#### YOUR GOAL
Extract each line from the entries below that has the string "level" in it.

#### Collected data entries

*** Begin section ***

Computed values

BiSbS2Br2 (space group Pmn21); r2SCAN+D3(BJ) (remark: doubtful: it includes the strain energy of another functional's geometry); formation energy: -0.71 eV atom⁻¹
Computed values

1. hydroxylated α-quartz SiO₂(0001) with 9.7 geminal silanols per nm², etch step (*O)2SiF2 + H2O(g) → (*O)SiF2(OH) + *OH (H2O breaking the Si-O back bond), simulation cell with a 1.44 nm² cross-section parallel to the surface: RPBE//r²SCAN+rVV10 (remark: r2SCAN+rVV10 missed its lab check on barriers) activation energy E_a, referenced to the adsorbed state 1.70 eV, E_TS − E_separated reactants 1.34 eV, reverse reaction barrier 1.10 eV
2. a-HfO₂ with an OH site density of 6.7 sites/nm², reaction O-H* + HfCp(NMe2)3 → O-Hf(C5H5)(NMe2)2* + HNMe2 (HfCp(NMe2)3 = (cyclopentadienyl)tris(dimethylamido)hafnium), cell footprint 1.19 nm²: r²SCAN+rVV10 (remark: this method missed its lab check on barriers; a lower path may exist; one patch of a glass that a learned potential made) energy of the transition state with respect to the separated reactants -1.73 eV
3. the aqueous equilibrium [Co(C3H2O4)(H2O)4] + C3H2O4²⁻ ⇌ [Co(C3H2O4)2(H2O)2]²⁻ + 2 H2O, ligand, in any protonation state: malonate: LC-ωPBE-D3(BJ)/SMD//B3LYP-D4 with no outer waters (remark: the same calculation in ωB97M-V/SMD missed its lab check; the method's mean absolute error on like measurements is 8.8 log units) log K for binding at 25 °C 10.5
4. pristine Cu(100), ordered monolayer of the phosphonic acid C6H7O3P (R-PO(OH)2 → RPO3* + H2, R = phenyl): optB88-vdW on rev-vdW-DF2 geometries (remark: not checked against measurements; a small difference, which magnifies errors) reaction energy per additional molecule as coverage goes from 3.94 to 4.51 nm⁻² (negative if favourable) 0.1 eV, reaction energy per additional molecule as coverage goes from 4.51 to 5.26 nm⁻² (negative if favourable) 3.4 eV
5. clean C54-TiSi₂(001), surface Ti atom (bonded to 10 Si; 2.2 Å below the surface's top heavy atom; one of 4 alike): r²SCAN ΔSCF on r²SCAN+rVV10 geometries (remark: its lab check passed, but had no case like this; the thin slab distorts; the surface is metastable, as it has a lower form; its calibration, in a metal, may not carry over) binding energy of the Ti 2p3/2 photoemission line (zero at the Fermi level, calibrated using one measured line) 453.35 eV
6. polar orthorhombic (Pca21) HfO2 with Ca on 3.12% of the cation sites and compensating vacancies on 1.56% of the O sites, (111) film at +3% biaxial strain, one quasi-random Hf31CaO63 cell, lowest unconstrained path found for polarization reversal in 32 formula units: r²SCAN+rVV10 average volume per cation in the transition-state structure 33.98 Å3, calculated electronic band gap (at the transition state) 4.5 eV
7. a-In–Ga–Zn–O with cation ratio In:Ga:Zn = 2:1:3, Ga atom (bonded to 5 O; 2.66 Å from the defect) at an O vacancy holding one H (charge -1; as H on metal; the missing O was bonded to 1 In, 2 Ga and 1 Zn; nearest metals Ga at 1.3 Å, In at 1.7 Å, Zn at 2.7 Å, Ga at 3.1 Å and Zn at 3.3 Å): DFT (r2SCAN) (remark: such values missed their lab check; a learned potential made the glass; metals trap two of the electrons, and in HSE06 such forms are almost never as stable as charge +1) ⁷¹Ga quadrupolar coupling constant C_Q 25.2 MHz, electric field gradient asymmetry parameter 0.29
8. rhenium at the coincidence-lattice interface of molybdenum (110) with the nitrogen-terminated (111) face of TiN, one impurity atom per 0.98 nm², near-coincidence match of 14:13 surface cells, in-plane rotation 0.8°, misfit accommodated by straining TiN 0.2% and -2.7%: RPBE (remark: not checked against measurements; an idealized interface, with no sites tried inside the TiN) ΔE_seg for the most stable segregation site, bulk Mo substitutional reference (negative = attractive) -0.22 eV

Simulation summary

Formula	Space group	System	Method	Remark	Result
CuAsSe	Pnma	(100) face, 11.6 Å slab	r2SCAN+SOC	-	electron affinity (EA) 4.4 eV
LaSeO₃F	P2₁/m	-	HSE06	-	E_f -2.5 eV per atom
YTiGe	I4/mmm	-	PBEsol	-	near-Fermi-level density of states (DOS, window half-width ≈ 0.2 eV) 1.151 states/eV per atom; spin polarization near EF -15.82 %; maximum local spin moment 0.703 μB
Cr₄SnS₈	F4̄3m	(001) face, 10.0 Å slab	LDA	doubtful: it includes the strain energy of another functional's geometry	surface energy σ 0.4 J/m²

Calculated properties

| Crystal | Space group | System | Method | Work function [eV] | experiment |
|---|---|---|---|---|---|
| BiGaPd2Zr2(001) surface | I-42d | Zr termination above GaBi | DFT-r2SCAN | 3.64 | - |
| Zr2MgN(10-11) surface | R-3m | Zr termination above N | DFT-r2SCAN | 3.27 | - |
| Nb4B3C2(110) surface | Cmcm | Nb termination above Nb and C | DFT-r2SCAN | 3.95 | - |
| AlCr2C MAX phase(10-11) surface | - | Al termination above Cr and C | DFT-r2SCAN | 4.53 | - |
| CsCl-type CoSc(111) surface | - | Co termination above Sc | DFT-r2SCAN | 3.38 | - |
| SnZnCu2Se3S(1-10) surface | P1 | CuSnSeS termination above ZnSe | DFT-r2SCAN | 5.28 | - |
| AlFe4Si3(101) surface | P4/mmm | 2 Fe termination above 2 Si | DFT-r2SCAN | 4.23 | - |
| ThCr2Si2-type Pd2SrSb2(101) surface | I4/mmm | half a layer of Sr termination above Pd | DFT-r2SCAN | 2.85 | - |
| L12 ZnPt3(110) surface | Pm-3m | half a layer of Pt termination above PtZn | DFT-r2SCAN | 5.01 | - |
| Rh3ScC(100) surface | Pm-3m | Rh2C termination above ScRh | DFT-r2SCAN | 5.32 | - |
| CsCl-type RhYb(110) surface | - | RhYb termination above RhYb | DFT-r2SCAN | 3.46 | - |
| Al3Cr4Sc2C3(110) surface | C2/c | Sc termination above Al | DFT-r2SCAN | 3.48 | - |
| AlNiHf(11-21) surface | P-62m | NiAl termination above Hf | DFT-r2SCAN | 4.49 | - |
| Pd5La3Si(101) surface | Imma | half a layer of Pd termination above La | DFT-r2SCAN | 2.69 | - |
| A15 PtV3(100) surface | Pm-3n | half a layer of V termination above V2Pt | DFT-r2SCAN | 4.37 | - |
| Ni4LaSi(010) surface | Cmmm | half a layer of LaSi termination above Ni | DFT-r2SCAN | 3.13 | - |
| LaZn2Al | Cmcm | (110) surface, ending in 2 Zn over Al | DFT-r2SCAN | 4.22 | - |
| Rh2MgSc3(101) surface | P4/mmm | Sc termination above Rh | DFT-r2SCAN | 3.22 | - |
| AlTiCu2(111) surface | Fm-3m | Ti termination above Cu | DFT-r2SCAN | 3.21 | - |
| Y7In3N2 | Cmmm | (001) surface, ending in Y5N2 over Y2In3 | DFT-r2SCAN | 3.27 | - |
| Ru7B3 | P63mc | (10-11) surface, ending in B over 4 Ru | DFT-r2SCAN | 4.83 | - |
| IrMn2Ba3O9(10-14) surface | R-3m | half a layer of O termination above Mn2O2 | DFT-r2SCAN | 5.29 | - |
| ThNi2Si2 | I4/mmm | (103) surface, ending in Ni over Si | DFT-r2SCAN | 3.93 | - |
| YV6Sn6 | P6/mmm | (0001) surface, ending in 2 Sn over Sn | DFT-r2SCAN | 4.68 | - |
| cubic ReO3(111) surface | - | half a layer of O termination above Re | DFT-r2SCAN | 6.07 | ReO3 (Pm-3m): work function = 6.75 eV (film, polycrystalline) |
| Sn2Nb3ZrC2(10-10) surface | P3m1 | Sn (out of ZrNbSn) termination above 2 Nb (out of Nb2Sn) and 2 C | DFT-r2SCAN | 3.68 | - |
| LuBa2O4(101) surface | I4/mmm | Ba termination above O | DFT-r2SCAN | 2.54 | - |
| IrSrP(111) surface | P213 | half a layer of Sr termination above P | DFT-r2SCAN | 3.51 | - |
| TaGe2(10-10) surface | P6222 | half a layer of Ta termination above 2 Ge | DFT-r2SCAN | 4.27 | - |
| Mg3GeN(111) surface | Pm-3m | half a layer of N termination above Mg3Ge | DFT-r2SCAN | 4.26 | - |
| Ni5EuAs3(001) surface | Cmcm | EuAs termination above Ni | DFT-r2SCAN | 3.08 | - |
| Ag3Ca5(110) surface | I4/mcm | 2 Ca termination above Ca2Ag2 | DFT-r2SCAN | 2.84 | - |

*** End section ***

#### ANSWER AREA
5. clean C54-TiSi₂(001), surface Ti atom (bonded to 10 Si; 2.2 Å below the surface's top heavy atom; one of 4 alike): r²SCAN ΔSCF on r²SCAN+rVV10 geometries (remark: its lab check passed, but had no case like this; the thin slab distorts; the surface is metastable, as it has a lower form; its calibration, in a metal, may not carry over) binding energy of the Ti 2p3/2 photoemission line (zero at the Fermi level, calibrated using one measured line) 453.35 eV
YTiGe	I4/mmm	-	PBEsol	-	near-Fermi-level density of states (DOS, window half-width ≈ 0.2 eV) 1.151 states/eV per atom; spin polarization near EF -15.82 %; maximum local spin moment 0.703 μB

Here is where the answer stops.